### ACTION ITEM
Write out the data below exactly, beginning with the first line and ending once the line that has "MACE-MPA-0 (machine-learned potential) predicts" is written.
(PROVIDED DATA begins)
First-principles data

PET-OMAD-S+D3(BJ) (machine-learned potential) gives InSb3STe3Se2 (space group Cm) a Voigt–Reuss–Hill shear modulus of 20.59 GPa, a modulus of elasticity (Hill average) of 54.04 GPa, a highest zone-center phonon frequency of the computed cell of 197.2 cm-1, a ΔH_mix relative to InSb3STe5 (Cm) and InSb3SSe5 (Cm) of -9.704 meV atom⁻¹ and a Hill-averaged Poisson ratio of 0.312.
MACE-MPA-0 (machine-learned potential) predicts that Na2TlCl3 (space group Immm) has a Voigt–Reuss–Hill shear modulus of 7.85 GPa, a modulus of elasticity (Hill average) of 20.83 GPa, a Hill-averaged Poisson ratio of 0.326, a polycrystalline P-wave velocity of 2.932 km s⁻¹, a vt (polycrystal) of 1.490 km s⁻¹ and a Debye temperature (elastic) of 163.9 K.
PET-OMat-S (machine-learned potential) gives Sc2CuGa3 (space group P3m1) a Voigt–Reuss–Hill shear modulus of 61.26 GPa, a modulus of elasticity (Hill average) of 148.3 GPa, a C11 of 174.5 GPa, a C12 of 61.52 GPa, a C13 of 42.24 GPa and a C33 of 137.3 GPa.
PET-OMat-S (machine-learned potential) predicts that SrCaN2H (space group P-1) has a Voigt–Reuss–Hill shear modulus of 23.99 GPa, a modulus of elasticity (Hill average) of 61.24 GPa, a highest zone-center phonon frequency of the computed cell of 1243 cm-1, a ΔH_mix relative to Sr2N2H (C2/c) and Ca2N2H (C2/c) of 11.63 meV atom⁻¹, a Hill-averaged Poisson ratio of 0.277 and a polycrystalline P-wave velocity of 4.969 km s⁻¹.
PET-OMAD-S (machine-learned potential) gives CaWO4 (space group P2/c) a Voigt–Reuss–Hill shear modulus of 33.44 GPa, a modulus of elasticity (Hill average) of 88.09 GPa, a total energy with respect to the I41/a structure of 7.66 meV atom⁻¹, a Hill-averaged Poisson ratio of 0.317, a polycrystalline P-wave velocity of 4.460 km s⁻¹ and a vt (polycrystal) of 2.307 km s⁻¹. In experiments on CaWO4 (I41/a), the shear modulus is 37 GPa and the Young's modulus is 96 GPa. In experiments on CaWO4 (tetragonal, I41/a), the Poisson's ratio is 0.299 (293 K, Hill average of single-crystal elastic constants), the longitudinal speed of sound is 4.553 km/s (295 K, Hill average of single-crystal elastic constants) and the transverse speed of sound is 2.466 km/s (293 K, Hill average of measured adiabatic single-crystal elastic constants).
MACE-MPA-0 (machine-learned potential) gives Ta2VMnCo2 (space group C2/m) a Voigt–Reuss–Hill shear modulus of 78.34 GPa, a modulus of elasticity (Hill average) of 207.6 GPa, a Hill-averaged Poisson ratio of 0.325, a polycrystalline P-wave velocity of 4.981 km s⁻¹, a vt (polycrystal) of 2.536 km s⁻¹ and a Debye temperature (elastic) of 357.0 K.
PBEsol gives KNaMg2Ge4O10F2 (space group C2/m) a Voigt–Reuss–Hill shear modulus of 24.36 GPa, a modulus of elasticity (Hill average) of 62.17 GPa, a Hill-averaged Poisson ratio of 0.276, a polycrystalline P-wave velocity of 4.630 km s⁻¹ and a vt (polycrystal) of 2.576 km s⁻¹.
PET-OMat-S (machine-learned potential) predicts that Mn2IrGe (space group P4/mmm) has a Voigt–Reuss–Hill shear modulus of 70.78 GPa, a modulus of elasticity (Hill average) of 181.9 GPa, a C11 of 194.0 GPa, a C12 of 115.6 GPa, a C13 of 100.0 GPa and a C33 of 255.5 GPa.
PET-OMAD-S (machine-learned potential) gives Al4AsP3 (space group P3m1) a Voigt–Reuss–Hill shear modulus of 39.14 GPa, a modulus of elasticity (Hill average) of 101.0 GPa, a C11 of 138.2 GPa, a C12 of 60.45 GPa, a C13 of 42.15 GPa and a C33 of 154.4 GPa.
r²SCAN gives tetragonal perovskite PbTiO3 a Voigt–Reuss–Hill shear modulus of 41.31 GPa, a modulus of elasticity (Hill average) of 103.6 GPa, a C11 of 238.8 GPa, a C12 of 104.3 GPa, a C13 of 72.59 GPa and a C33 of 41.61 GPa. As measured, it has a Young's modulus of 81 GPa (298 K), a C11 of 237 GPa (tetragonal), a C12 of 101 GPa (single crystal, Brillouin scattering), a C13 of 77 GPa (single crystal, Brillouin scattering) and a C33 of 70 GPa (single crystal, Brillouin scattering).
PBEsol predicts that Ga2Al2B2Sb5P (space group C2) has a Voigt–Reuss–Hill shear modulus of 37.19 GPa, a modulus of elasticity (Hill average) of 94.35 GPa, a highest zone-center phonon frequency of the computed cell of 531.9 cm-1, a ΔH_mix relative to GaAlBP3 (Imm2) and GaAlBSb3 (Imm2) of 49.15 meV atom⁻¹, a Hill-averaged Poisson ratio of 0.268 and an empirically estimated Vickers hardness of 5.616 GPa.
r²SCAN gives Ge3TiO8 (space group P2/m) a Voigt–Reuss–Hill shear modulus of 141.6 GPa, a modulus of elasticity (Hill average) of 356.5 GPa, a Hill-averaged Poisson ratio of 0.259, a polycrystalline P-wave velocity of 8.775 km s⁻¹ and a vt (polycrystal) of 5.003 km s⁻¹.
(PROVIDED DATA ends)
### PROBLEM SOLUTION
First-principles data

PET-OMAD-S+D3(BJ) (machine-learned potential) gives InSb3STe3Se2 (space group Cm) a Voigt–Reuss–Hill shear modulus of 20.59 GPa, a modulus of elasticity (Hill average) of 54.04 GPa, a highest zone-center phonon frequency of the computed cell of 197.2 cm-1, a ΔH_mix relative to InSb3STe5 (Cm) and InSb3SSe5 (Cm) of -9.704 meV atom⁻¹ and a Hill-averaged Poisson ratio of 0.312.
MACE-MPA-0 (machine-learned potential) predicts that Na2TlCl3 (space group Immm) has a Voigt–Reuss–Hill shear modulus of 7.85 GPa, a modulus of elasticity (Hill average) of 20.83 GPa, a Hill-averaged Poisson ratio of 0.326, a polycrystalline P-wave velocity of 2.932 km s⁻¹, a vt (polycrystal) of 1.490 km s⁻¹ and a Debye temperature (elastic) of 163.9 K.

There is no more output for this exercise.